**Assignment**
The lines from the start of the data through the line with "of 235 cm⁻¹." are to be returned verbatim; all later lines are to be omitted.

══ Stored data ══

optPBE-vdW gives Ta$_{2}$ZrC in Cmmm, #65 (+1% isotropic strain within the (001) plane) (remark: without LO-TO splitting) a highest zone-center phonon frequency of 715 cm⁻¹.
r2SCAN meta-GGA predicts that Al$_{4}$GeO$_{8}$ in C2/m, #12 (ε = +2% along [100], all other strain components zero) (remark: without LO-TO splitting) has a highest zone-center phonon frequency of 898 cm⁻¹.
r2SCAN meta-GGA predicts that ZnIr$_{2}$Zr in P4/mmm, #123 (-1.5% isotropic strain within the (110) plane) (remark: without LO-TO splitting) has a highest zone-center phonon frequency of 235 cm⁻¹.
r2SCAN meta-GGA predicts that HgNa$_{2}$S$_{2}$ in I4/mmm, #139 (remark: without LO-TO splitting) has a highest zone-center phonon frequency of 372 cm⁻¹.
HSE06 hybrid DFT predicts that CdAg$_{2}$SiSe$_{4}$ in I-42m, #121 (under uniaxial strain of +1% in the [001] direction) (remark: without LO-TO splitting) has a highest zone-center phonon frequency of 419 cm⁻¹.
GFN1-xTB (tight binding) gives In$_{6}$P$_{2}$As$_{3}$Sb in P-4m2, #115 (remark: without LO-TO splitting) a highest zone-center phonon frequency of 338 cm⁻¹.
r2SCAN meta-GGA predicts that ZnPbSe$_{2}$ in Cm, #8 (cell parameters taken from CdZnSe$_{2}$) (remark: without LO-TO splitting) has a highest zone-center phonon frequency of 263 cm⁻¹.
GGA-PBEsol predicts that Zn$_{3}$CdO$_{4}$ in P-4m2, #115 (remark: without LO-TO splitting) has a highest zone-center phonon frequency of 521 cm⁻¹.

═══

**Exercise result**
optPBE-vdW gives Ta$_{2}$ZrC in Cmmm, #65 (+1% isotropic strain within the (001) plane) (remark: without LO-TO splitting) a highest zone-center phonon frequency of 715 cm⁻¹.
r2SCAN meta-GGA predicts that Al$_{4}$GeO$_{8}$ in C2/m, #12 (ε = +2% along [100], all other strain components zero) (remark: without LO-TO splitting) has a highest zone-center phonon frequency of 898 cm⁻¹.
r2SCAN meta-GGA predicts that ZnIr$_{2}$Zr in P4/mmm, #123 (-1.5% isotropic strain within the (110) plane) (remark: without LO-TO splitting) has a highest zone-center phonon frequency of 235 cm⁻¹.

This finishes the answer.